Required work | All lines from the opening of the data to the line containing "Calculations on the RbCdGeAs2(110)" must be returned unchanged, and only those lines.

Records for the exercise |
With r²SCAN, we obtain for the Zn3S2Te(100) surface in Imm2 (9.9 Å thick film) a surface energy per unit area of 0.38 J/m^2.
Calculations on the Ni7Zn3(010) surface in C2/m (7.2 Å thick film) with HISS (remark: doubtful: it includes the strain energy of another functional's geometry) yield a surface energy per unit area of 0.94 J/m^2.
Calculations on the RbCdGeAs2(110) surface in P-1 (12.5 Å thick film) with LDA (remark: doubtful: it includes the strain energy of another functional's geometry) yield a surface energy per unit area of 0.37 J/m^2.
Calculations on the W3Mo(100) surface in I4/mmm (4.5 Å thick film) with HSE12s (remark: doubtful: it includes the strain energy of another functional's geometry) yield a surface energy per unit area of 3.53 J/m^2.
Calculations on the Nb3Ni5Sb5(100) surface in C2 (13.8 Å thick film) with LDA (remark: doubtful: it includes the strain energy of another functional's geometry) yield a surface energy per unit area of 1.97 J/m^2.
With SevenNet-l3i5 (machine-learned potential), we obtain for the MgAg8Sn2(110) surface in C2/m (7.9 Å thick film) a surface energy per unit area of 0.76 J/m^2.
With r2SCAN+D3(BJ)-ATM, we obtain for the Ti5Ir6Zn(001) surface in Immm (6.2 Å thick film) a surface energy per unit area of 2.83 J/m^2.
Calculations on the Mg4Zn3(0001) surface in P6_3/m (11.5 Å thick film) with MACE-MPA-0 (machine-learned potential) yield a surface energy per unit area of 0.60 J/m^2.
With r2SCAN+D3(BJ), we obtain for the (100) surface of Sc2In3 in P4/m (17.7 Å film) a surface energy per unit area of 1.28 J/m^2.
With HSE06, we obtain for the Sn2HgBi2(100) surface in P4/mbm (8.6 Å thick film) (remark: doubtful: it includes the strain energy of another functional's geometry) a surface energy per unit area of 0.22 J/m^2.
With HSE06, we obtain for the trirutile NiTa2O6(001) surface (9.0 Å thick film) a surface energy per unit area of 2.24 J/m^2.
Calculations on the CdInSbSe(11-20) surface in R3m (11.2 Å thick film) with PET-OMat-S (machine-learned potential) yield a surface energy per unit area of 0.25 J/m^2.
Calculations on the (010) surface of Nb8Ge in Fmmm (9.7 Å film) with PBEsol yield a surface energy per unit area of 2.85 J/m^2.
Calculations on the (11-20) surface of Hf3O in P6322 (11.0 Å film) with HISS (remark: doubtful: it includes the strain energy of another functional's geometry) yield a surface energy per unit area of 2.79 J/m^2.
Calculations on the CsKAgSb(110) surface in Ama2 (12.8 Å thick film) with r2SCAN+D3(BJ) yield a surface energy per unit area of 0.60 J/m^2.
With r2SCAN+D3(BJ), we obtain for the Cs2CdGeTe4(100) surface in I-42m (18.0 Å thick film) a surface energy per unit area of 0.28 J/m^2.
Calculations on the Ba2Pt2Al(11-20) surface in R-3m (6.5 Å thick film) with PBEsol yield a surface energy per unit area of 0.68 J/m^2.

The answer |
With r²SCAN, we obtain for the Zn3S2Te(100) surface in Imm2 (9.9 Å thick film) a surface energy per unit area of 0.38 J/m^2.
Calculations on the Ni7Zn3(010) surface in C2/m (7.2 Å thick film) with HISS (remark: doubtful: it includes the strain energy of another functional's geometry) yield a surface energy per unit area of 0.94 J/m^2.
Calculations on the RbCdGeAs2(110) surface in P-1 (12.5 Å thick film) with LDA (remark: doubtful: it includes the strain energy of another functional's geometry) yield a surface energy per unit area of 0.37 J/m^2.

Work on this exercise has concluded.